* Your task
Return every line of the records that includes the string "singlet".

(Records from a data collection)
First-principles data

ωB97X-D3(BJ) run on the reactant complex of the gas-phase ligand exchange AlF3 + SiH2Cl2 → AlClF2 + SiH2ClF, singlet finished: r(Si–F) for the bond made in the reaction = 2.67 Å, Mayer bond order (MBO) of the Si–F bond created during the reaction = 0.08
B2GP-PLYP-D3(BJ)//ωB97X-D3(BJ) run on gas-phase dissociative ionization e⁻ + Ir(Me-amd)(cod) → Ir(Me-amd)⁺ + cod + 2 e⁻, Me-amd: N,N'-dimethylacetamidinato, cod: 1,5-cyclooctadiene (remark: not checked against measurements) finished: thermodynamic energy threshold E_thr at 0 K = 11.38 eV
ωB97X-D3(BJ) run on gas-phase conversion of MoO₂I₂ to MoO₂(NH₂NH)I via protonolysis by N₂H₄ with release of HI finished: ΔSTS (298 K, 1 bar, singlet, step 1 of 2, vs. separated reactants) = -184.1 J/(mol K), zero-point energy contribution to the transition-state enthalpy relative to the separated reactants (singlet pathway, step 1 of 2) = 2.9 kJ/mol
CCSD(T)//ωB97X-D3(BJ) run on the gas-phase abstraction SiH2Cl2 + CH3 → SiHCl2 + CH4 finished: enthalpy of reaction at 298 K = -50.0 kJ/mol
DFT (r2SCAN) run on heavily doped β-Ga₂O₃ (C2/m) in which Ta occupies 1.67% of the Ga positions (N_Ta = 6.3×10²⁰ cm⁻³), neutral dopant in a periodic supercell, site coordinated by 6 O, undoped r2SCAN lattice parameters, without SOC (remark: not checked against measurements) finished: mean energy of the lowest majority-spin Ta d level in the conduction band (above the valence band edge) = 3.32 eV, bottom of the lowest majority-spin Ta d level in the conduction band (above the valence band edge) = 3.29 eV, top of the lowest majority-spin Ta d level in the conduction band (above the valence band edge) = 3.36 eV, electron filling of the lowest-lying majority-spin tantalum d level within the conduction band = 100 %, share on Ta of the lowest majority-spin Ta d level in the conduction band = 73 %
ωB97X-D3(BJ) run on gaseous ClNO, name: nitrosyl chloride finished: harmonic normal-mode frequency no. 1 of 3 counted from the lowest = 360 cm^-1, harmonic normal-mode frequency no. 2 of 3 counted from the lowest = 644 cm^-1, harmonic normal-mode frequency no. 3 of 3 counted from the lowest = 1926 cm^-1
optB88-vdW//rev-vdW-DF2 run on *AlBr₂Cl → *AlBrCl + *Br on Al₃Ta(110) (Al-terminated) (remark: this method puts whole depositions too far uphill) finished: reaction energy for separately adsorbed reactants and products = 0.38 eV
DFT (r2SCAN) run on niobium monosulfide (space group No. 187), r2SCAN-optimized geometry finished: average Fermi velocity = 6.22 ×10⁵ m/s
PBEsol (partly with r2SCAN force constants) + T-matrix and Boltzmann transport run on zinc blende aluminum phosphide (space group No. 216), vacant Al lattice site, charge state -3, free-carrier scattering neglected, defect concentration 1 × 10²⁰ cm⁻³, T = 300 K, RTA (remark: the same calculation in r2SCAN missed its lab check on dopants that give free carriers; the defect's scattering is probably a little low; the change in the bonds probably reaches beyond the atoms calculated; a lower structure may have been missed; this charge state may not be the stable one) finished: upper cutoff frequency for 50% of the cumulative phonon thermal conductivity = 1.8 THz, phonon MFP at 50% thermal conductivity accumulation = 320 nm
RPBE//rev-vdW-DF2 run on CH2C(C)CH2 adsorbed on N-terminated ε-TaN(10-11) (remark: the same calculation in rev-vdW-DF2 missed its lab check) finished: formation energy (reference species: CH₄(g), H₂(g)) = 4.59 eV
r2SCAN+rVV10 with PBEsol's Born charges and ε∞ run on rutile TiO2 with 2 Sc for Ti and 1 O vacancy in 8 formula units, lowest arrangement found, (101) film clamped to the lattice of RuO2, space group P1, the ideal rutile cell's axes, single domain at 0 K and fixed strain (remark: this method missed its lab check; r2SCAN+rVV10 missed a lab check of how strain shifts anatase's soft mode; undoped rutile TiO2 comes out much too soft) finished: electric-field-induced polarisation at 1 MV/cm along the softer of the two film-normal directions = 3.73 μC/cm2, dielectric energy storage density under 1 MV/cm perpendicular to the film for the softer field sign = 1.87 J/cm³
transition-state theory on ωB97M-V//PBE0-D3(BJ) run on gas-phase reaction Co(acac)(cod) + H2 → CoH(cod) + Hacac, acac: acetylacetonato, cod: 1,5-cyclooctadiene (remark: not checked against measurements; the saddle lies below the separated products; a ground state's spin is unsure; oxidative addition wasn't searched) finished: log10 of the reaction frequency per molecule (s⁻¹) in 100 Pa of co-reactant at 200 °C = -8.8, log10 of the reaction frequency per molecule (s⁻¹) in 100 Pa of co-reactant at 300 °C = -6.6, log10 of the reaction frequency per molecule (s⁻¹) in 100 Pa of co-reactant at 400 °C = -5.1
r2SCAN+rVV10 run on otherwise H-saturated Si(110), reaction SiH3CH3(g) → SiH2CH3* + H* (dissociative adsorption) at two top atoms that surface each other across a trough (bare Si and bare Si), slab model with a 1.25 nm² lateral cell (remark: this method missed its lab check on barriers) finished: barrier height referenced to the adsorbed state = 0.05 eV, apparent barrier referenced to separated reactants = -0.20 eV, barrier for the reverse reaction = 2.21 eV, ΔE‡_overall, largest rise from any state to a subsequent one = 0.05 eV
DFT (PBEsol) run on Ti vacancy on Al-terminated L10 TiAl(111), without reconstruction, thermodynamically most stable termination (remark: not checked against measurements; its lowest form is 2 × Al vacancy plus Al on Ti's site plus Al adatom; uses lower magnetic states in which it wasn't relaxed; this ideal face wouldn't be stable in equilibrium) finished: E_f,eff (300 °C, stoichiometric bulk reference) = -0.02 eV
r2SCAN+rVV10//rev-vdW-DF2 run on Al(Me-amd)Cl2 adsorbed on Al-terminated θ-CuAl2(001), Me-amd: N,N'-dimethylacetamidinate (remark: the same calculation in rev-vdW-DF2 missed its lab check on binding energies) finished: Gibbs free energy change on adsorption (harmonic) at 200 °C and 10 Pa = -0.29 eV, Gibbs free energy change on adsorption (harmonic) at 300 °C and 10 Pa = 0.07 eV, Gibbs free energy change on adsorption (harmonic) at 400 °C and 10 Pa = 0.43 eV
r2SCAN+rVV10 run on a-SiCN:H with 21 at.% H (modeled as Si₄₆N₃₂C₂₆H₂₈), one Xe atom, most stable site in a single supercell, center 1.7 Å from the nearest unperturbed host atom, shortest guest–host distance d(Xe–H) = 2.56 Å, static (remark: the glass is a bond-switching model; bonds of the glass change; counted from a lower form of the glass) finished: maximum guest harmonic frequency in the frozen-host approximation = 80 cm^-1, 2nd highest harmonic vibrational wavenumber of the guest in the rigid glass = 70 cm^-1, harmonic vibrational frequency of the guest's 3rd highest mode with the glass atoms frozen = 30 cm^-1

* Answer to this problem
ωB97X-D3(BJ) run on the reactant complex of the gas-phase ligand exchange AlF3 + SiH2Cl2 → AlClF2 + SiH2ClF, singlet finished: r(Si–F) for the bond made in the reaction = 2.67 Å, Mayer bond order (MBO) of the Si–F bond created during the reaction = 0.08
ωB97X-D3(BJ) run on gas-phase conversion of MoO₂I₂ to MoO₂(NH₂NH)I via protonolysis by N₂H₄ with release of HI finished: ΔSTS (298 K, 1 bar, singlet, step 1 of 2, vs. separated reactants) = -184.1 J/(mol K), zero-point energy contribution to the transition-state enthalpy relative to the separated reactants (singlet pathway, step 1 of 2) = 2.9 kJ/mol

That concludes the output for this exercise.